WHAT THE TASK REQUIRES: Once the line containing "of 3.94 eV." is found in the records below, return it and each following line exactly, up to and including the line containing "With ML-DFT-r2SCAN, we obtain for LaNi4Si4", and nothing else.

Items from a dataset:

☆ ☆ ☆

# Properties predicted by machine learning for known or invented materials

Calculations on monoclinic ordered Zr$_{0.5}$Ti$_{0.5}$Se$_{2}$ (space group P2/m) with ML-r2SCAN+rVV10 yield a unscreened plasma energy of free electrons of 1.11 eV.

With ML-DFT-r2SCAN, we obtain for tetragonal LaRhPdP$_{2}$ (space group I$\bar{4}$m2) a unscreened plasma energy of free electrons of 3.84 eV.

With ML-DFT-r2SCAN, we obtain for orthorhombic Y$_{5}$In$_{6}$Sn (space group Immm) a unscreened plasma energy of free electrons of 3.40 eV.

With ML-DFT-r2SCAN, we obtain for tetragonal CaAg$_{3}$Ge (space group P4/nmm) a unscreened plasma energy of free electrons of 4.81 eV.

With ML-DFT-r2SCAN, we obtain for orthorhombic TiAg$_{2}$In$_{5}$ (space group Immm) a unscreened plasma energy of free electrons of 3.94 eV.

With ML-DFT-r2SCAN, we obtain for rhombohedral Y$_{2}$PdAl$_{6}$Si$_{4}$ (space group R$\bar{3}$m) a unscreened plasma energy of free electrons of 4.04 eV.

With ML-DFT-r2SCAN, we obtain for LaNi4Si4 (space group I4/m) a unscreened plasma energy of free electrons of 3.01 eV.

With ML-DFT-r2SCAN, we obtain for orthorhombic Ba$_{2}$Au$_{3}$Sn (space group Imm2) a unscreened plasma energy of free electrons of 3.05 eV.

☆ ☆ ☆

ANSWER TO THIS PROBLEM:
With ML-DFT-r2SCAN, we obtain for orthorhombic TiAg$_{2}$In$_{5}$ (space group Immm) a unscreened plasma energy of free electrons of 3.94 eV.

With ML-DFT-r2SCAN, we obtain for rhombohedral Y$_{2}$PdAl$_{6}$Si$_{4}$ (space group R$\bar{3}$m) a unscreened plasma energy of free electrons of 4.04 eV.

With ML-DFT-r2SCAN, we obtain for LaNi4Si4 (space group I4/m) a unscreened plasma energy of free electrons of 3.01 eV.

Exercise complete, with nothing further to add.